» WHAT IS EXPECTED
Report how many lines below contain the word "real". Give only the number.

DATA RECORDS below:

Computed values

Q: What does r2SCAN with spin–orbit coupling give for p-type conduction in AgCuZnGeTe4 [I-4] (remark: The undoped crystal's own electrons and holes change the coefficient by 10 μV/K or more up to 10²⁰ per cm³ at 300 K, up to 10²⁰ at 600 K and up to 10²⁰ at 900 K, and the second set's often at heavier doping and lower temperature too. Those values, of which some even have their sign reversed, hang on the overlap, and on giving electrons and holes the same relaxation time. r2SCAN can close a real gap. HSE06 gives these bands a gap of 0.19 eV)?
A: The Seebeck coefficient S at T = 900 K and doping concentration 1e+18 cm⁻³ is -8 uV/K, the Seebeck coefficient S at T = 900 K and doping concentration 1e+19 cm⁻³ is -4 uV/K, the Seebeck coefficient S at T = 900 K and doping concentration 1e+20 cm⁻³ is 29 uV/K and the Seebeck coefficient S at T = 900 K and doping concentration 1e+21 cm⁻³ is 96 uV/K.

Q: What does HSE06 with spin–orbit coupling give for holes in Ba2ZnTeO6 [Fm-3m]?
A: The Seebeck coefficient S at T = 900 K and doping concentration 1e+18 cm⁻³ is 856 uV/K, the Seebeck coefficient S at T = 900 K and doping concentration 1e+19 cm⁻³ is 658 uV/K, the Seebeck coefficient S at T = 900 K and doping concentration 1e+20 cm⁻³ is 460 uV/K and the Seebeck coefficient S at T = 900 K and doping concentration 1e+21 cm⁻³ is 263 uV/K.

Q: What does r2SCAN with spin–orbit coupling give for p-type conduction in Ba2PtH6 [Cmce]?
A: The Seebeck coefficient S at T = 900 K and doping concentration 1e+18 cm⁻³ is 785 uV/K, the Seebeck coefficient S at T = 900 K and doping concentration 1e+19 cm⁻³ is 586 uV/K, the Seebeck coefficient S at T = 900 K and doping concentration 1e+20 cm⁻³ is 387 uV/K and the Seebeck coefficient S at T = 900 K and doping concentration 1e+21 cm⁻³ is 182 uV/K.

Q: What does HSE06 with spin–orbit coupling give for p-type conduction in CaYCuTe2Se [Cmcm]?
A: The Seebeck coefficient S at T = 900 K and doping concentration 1e+18 cm⁻³ is 559 uV/K, the Seebeck coefficient S at T = 900 K and doping concentration 1e+19 cm⁻³ is 376 uV/K, the Seebeck coefficient S at T = 900 K and doping concentration 1e+20 cm⁻³ is 207 uV/K and the Seebeck coefficient S at T = 900 K and doping concentration 1e+21 cm⁻³ is 84 uV/K.

Task: estimate the HSE06 with spin–orbit coupling result for p-type conduction in tungsten trioxide (WO3) [P2_12_12_1].
Answer: Seebeck coefficient S at T = 900 K and doping concentration 1e+18 cm⁻³ 846 uV/K, Seebeck coefficient S at T = 900 K and doping concentration 1e+19 cm⁻³ 647 uV/K, Seebeck coefficient S at T = 900 K and doping concentration 1e+20 cm⁻³ 449 uV/K and Seebeck coefficient S at T = 900 K and doping concentration 1e+21 cm⁻³ 255 uV/K

Task: estimate the r2SCAN with spin–orbit coupling result for n-type carriers in ordered Ba0.875Sr0.125TiO3 [I4mm].
Answer: Seebeck coefficient S at T = 900 K and doping concentration 1e+18 cm⁻³ -674 uV/K, Seebeck coefficient S at T = 900 K and doping concentration 1e+19 cm⁻³ -476 uV/K, Seebeck coefficient S at T = 900 K and doping concentration 1e+20 cm⁻³ -280 uV/K and Seebeck coefficient S at T = 900 K and doping concentration 1e+21 cm⁻³ -103 uV/K

Q: What does r2SCAN with spin–orbit coupling give for electrons in AgScTe2 [P-3m1] (remark: The undoped crystal's own electrons and holes change the coefficient by 10 μV/K or more up to 10¹⁸ per cm³ at 300 K, up to 10²⁰ at 600 K and up to 10²⁰ at 900 K, and the second set's often at heavier doping and lower temperature too. Those values, of which some even have their sign reversed, hang on the gap, and on giving electrons and holes the same relaxation time. r2SCAN usually makes a gap too narrow. HSE06 gives these bands a gap of 0.52 eV)?
A: The Seebeck coefficient S at T = 900 K and doping concentration 1e+18 cm⁻³ is 25 uV/K, the Seebeck coefficient S at T = 900 K and doping concentration 1e+19 cm⁻³ is -16 uV/K, the Seebeck coefficient S at T = 900 K and doping concentration 1e+20 cm⁻³ is -237 uV/K and the Seebeck coefficient S at T = 900 K and doping concentration 1e+21 cm⁻³ is -153 uV/K.

Q: What does hybrid DFT (HSE06) give for p-type conduction in TmBi2O4Cl [P4/mmm]?
A: The Seebeck coefficient S at T = 900 K and doping concentration 1e+18 cm⁻³ is 730 uV/K, the Seebeck coefficient S at T = 900 K and doping concentration 1e+19 cm⁻³ is 532 uV/K, the Seebeck coefficient S at T = 900 K and doping concentration 1e+20 cm⁻³ is 337 uV/K and the Seebeck coefficient S at T = 900 K and doping concentration 1e+21 cm⁻³ is 163 uV/K.

Task: estimate the HSE06 with spin–orbit coupling result for p-type conduction in Al17O21N3 [P1] (remark: The holes are so heavy that they may hop rather than move in bands, which the calculation assumes).
Answer: Seebeck coefficient S at T = 900 K and doping concentration 1e+18 cm⁻³ 810 uV/K, Seebeck coefficient S at T = 900 K and doping concentration 1e+19 cm⁻³ 612 uV/K, Seebeck coefficient S at T = 900 K and doping concentration 1e+20 cm⁻³ 414 uV/K and Seebeck coefficient S at T = 900 K and doping concentration 1e+21 cm⁻³ 216 uV/K

Q: What does r2SCAN with spin–orbit coupling give for p-type conduction in AuO [C2/c] (remark: The undoped crystal's own electrons and holes change the coefficient by 10 μV/K or more up to 10²⁰ per cm³ at 300 K, up to 10²¹ at 600 K and up to 10²¹ at 900 K, and the second set's often at heavier doping and lower temperature too. Those values, of which some even have their sign reversed, hang on the overlap, and on giving electrons and holes the same relaxation time. r2SCAN can close a real gap. HSE06 gives these bands a gap of 0.08 eV)?
A: The Seebeck coefficient S at T = 900 K and doping concentration 1e+18 cm⁻³ is -5 uV/K, the Seebeck coefficient S at T = 900 K and doping concentration 1e+19 cm⁻³ is -5 uV/K, the Seebeck coefficient S at T = 900 K and doping concentration 1e+20 cm⁻³ is 0 uV/K and the Seebeck coefficient S at T = 900 K and doping concentration 1e+21 cm⁻³ is 40 uV/K.

Q: What does HSE06 with spin–orbit coupling give for n-type carriers in zircon-type NbBO4?
A: The Seebeck coefficient S at T = 900 K and doping concentration 1e+18 cm⁻³ is -853 uV/K, the Seebeck coefficient S at T = 900 K and doping concentration 1e+19 cm⁻³ is -654 uV/K, the Seebeck coefficient S at T = 900 K and doping concentration 1e+20 cm⁻³ is -456 uV/K and the Seebeck coefficient S at T = 900 K and doping concentration 1e+21 cm⁻³ is -256 uV/K.

Q: What does HSE06 with spin–orbit coupling give for p-type conduction in LuSF [R-3m]?
A: The Seebeck coefficient S at T = 900 K and doping concentration 1e+18 cm⁻³ is 662 uV/K, the Seebeck coefficient S at T = 900 K and doping concentration 1e+19 cm⁻³ is 464 uV/K, the Seebeck coefficient S at T = 900 K and doping concentration 1e+20 cm⁻³ is 275 uV/K and the Seebeck coefficient S at T = 900 K and doping concentration 1e+21 cm⁻³ is 112 uV/K.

the HgS4Zn3(11-20) surface in P3m1, #156 (5.8 Å thick film) was studied in PBE+D3(BJ) (remark: doubtful: it includes the strain energy of another functional's geometry), where its specific surface energy equals 0.53 J m⁻².
Within PBEsol+D3(BJ), the (0001) surface of Na in P63/mmc (15.5 Å film) is found to have a specific surface energy of 0.36 J m⁻². As measured, Na (bcc, Im-3m) has a mean surface energy of 0.273 J/m² (polycrystal, ultrasonic measurement).
the Pb2SeTe(11-20) surface in R-3m, #166 (4.4 Å thick film) was studied in PBE (remark: doubtful: it includes the strain energy of another functional's geometry), where its specific surface energy equals 0.17 J m⁻².
the orthorhombic LaO3Sc(001) surface (5.6 Å thick film) was studied in PET-OMat-S+D3(BJ) (machine-learned potential), where its specific surface energy equals 1.41 J m⁻².
the FePd(11-20) surface in P-6m2, #187 (5.4 Å thick film) was studied in MACE-MPA-0 (machine-learned potential), where its specific surface energy equals 1.63 J m⁻².
The (001) surface of K in Im-3m (10.4 Å film) was studied in r2SCAN+rVV10 (remark: doubtful: it includes the strain energy of another functional's geometry), where its specific surface energy equals 0.14 J m⁻². Experimentally, K (bcc, Im-3m) has a mean surface energy of 0.149 J/m².
the half-Heusler MnNiSb(110) surface (4.1 Å thick film) was studied in PBEsol, where its specific surface energy equals 1.42 J m⁻².
the CTa2(001) surface in Fd-3m, #227 (4.4 Å thick film) was studied in optB88-vdW (remark: doubtful: it includes the strain energy of another functional's geometry), where its specific surface energy equals 2.58 J m⁻².
the theta-Al2Cu(101) surface (3.8 Å thick film) was studied in PET-MAD-S 1.6 (machine-learned potential), where its specific surface energy equals 1.25 J m⁻².
Within PBEsol, the (11-20) surface of Cd3Zn2S3Se2 in R3m (6.1 Å film) is found to have a specific surface energy of 0.44 J m⁻².
The (010) surface of BaAg2SnS4 in I222 (7.1 Å film) was studied in SevenNet-0 (machine-learned potential), where its specific surface energy equals 0.17 J m⁻².
the omega-Zr(0001) surface (11.5 Å thick film) was studied in PET-MAD-S 1.6 (machine-learned potential), where its specific surface energy equals 2.29 J m⁻². In experiments on Zr (α (hcp), P63/mmc), the mean surface energy is 1.9 J/m².
The (11-20) surface of GaAlAsBi in R3m (4.3 Å film) was studied in PET-OMAD-S (machine-learned potential), where its specific surface energy equals 0.39 J m⁻².
Within SevenNet-l3i5 (machine-learned potential), the AlAs2B(11-20) surface in R3m, #160 (13.0 Å thick film) is found to have a specific surface energy of 0.36 J m⁻².
The (010) surface of Ge2STe in Cm (11.9 Å film) was studied in PBEsol, where its specific surface energy equals 0.32 J m⁻².
the α-MoSi2(001) surface in I4/mmm, #139 (11.7 Å thick film) was studied in PET-OMAD-S (machine-learned potential), where its specific surface energy equals 2.39 J m⁻².
the C3HfNbTa(010) surface in Imm2, #44 (9.0 Å thick film) was studied in PBEsol, where its specific surface energy equals 1.75 J m⁻².
the CoCuGe2(100) surface in Pmn2_1, #31 (3.5 Å thick film) was studied in PET-OMat-S (machine-learned potential), where its specific surface energy equals 1.06 J m⁻².
the CdP2Sn chalcopyrite(110) surface (8.3 Å thick film) was studied in r2SCAN, where its specific surface energy equals 0.70 J m⁻².
Within MACE-MPA-0 (machine-learned potential), the (001) surface of Mg4Zn3O7 in C2/m (13.4 Å film) is found to have a specific surface energy of 1.10 J m⁻².
Within PBE, the CoPd(11-20) surface in P-6m2, #187 (6.6 Å thick film) (remark: doubtful: it includes the strain energy of another functional's geometry) is found to have a specific surface energy of 1.91 J m⁻².
The (100) surface of Mg4CdS5 in I-4m2 (4.0 Å film) was studied in PET-OMAD-S+D3(BJ) (machine-learned potential), where its specific surface energy equals 0.71 J m⁻².
Within r2SCAN, the beta-N4Si3(0001) surface in P6_3/m, #176 (7.3 Å thick film) (remark: doubtful: it includes the strain energy of another functional's geometry) is found to have a specific surface energy of 3.03 J m⁻². Measurements on N4Si3 (phase not stated) find a mean surface energy of 1.8 J/m² (clean powder).
the epsilon-Fe(11-20) surface (3.6 Å thick film) was studied in EAM (force field), where its specific surface energy equals 1.72 J m⁻². In experiments on Fe (Im-3m), the mean surface energy is 1.95 J/m² (in ultra high vacuum or helium).
Within PBE, the LaNiSi(100) surface in I4_1md, #109 (10.5 Å thick film) is found to have a specific surface energy of 1.27 J m⁻².
the InN5Sc4(100) surface in C2/m, #12 (18.4 Å thick film) was studied in LDA (remark: doubtful: it includes the strain energy of another functional's geometry), where its specific surface energy equals 3.60 J m⁻².
the KNi2Se2(100) surface in I4/mmm, #139 (5.8 Å thick film) was studied in WC, where its specific surface energy equals 0.58 J m⁻².
the AsIn2P(11-20) surface in R3m, #160 (10.6 Å thick film) was studied in PET-OMAD-S+D3(BJ) (machine-learned potential), where its specific surface energy equals 0.85 J m⁻².
the marcasite-type OsP2(010) surface (5.9 Å thick film) was studied in PBE (remark: doubtful: it includes the strain energy of another functional's geometry), where its specific surface energy equals 1.83 J m⁻².
the AlBNP(11-20) surface in P3m1, #156 (7.9 Å thick film) was studied in PBE, where its specific surface energy equals 1.23 J m⁻².
Within LDA, the O4SiSn(100) surface in P-42_1m, #113 (6.7 Å thick film) (remark: doubtful: it includes the strain energy of another functional's geometry) is found to have a specific surface energy of 1.49 J m⁻².
Within EAM (force field), the AgAl(11-20) surface in P-6m2, #187 (4.4 Å thick film) is found to have a specific surface energy of 1.18 J m⁻².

End of DATA RECORDS.

» OUTPUT OF THE TASK
2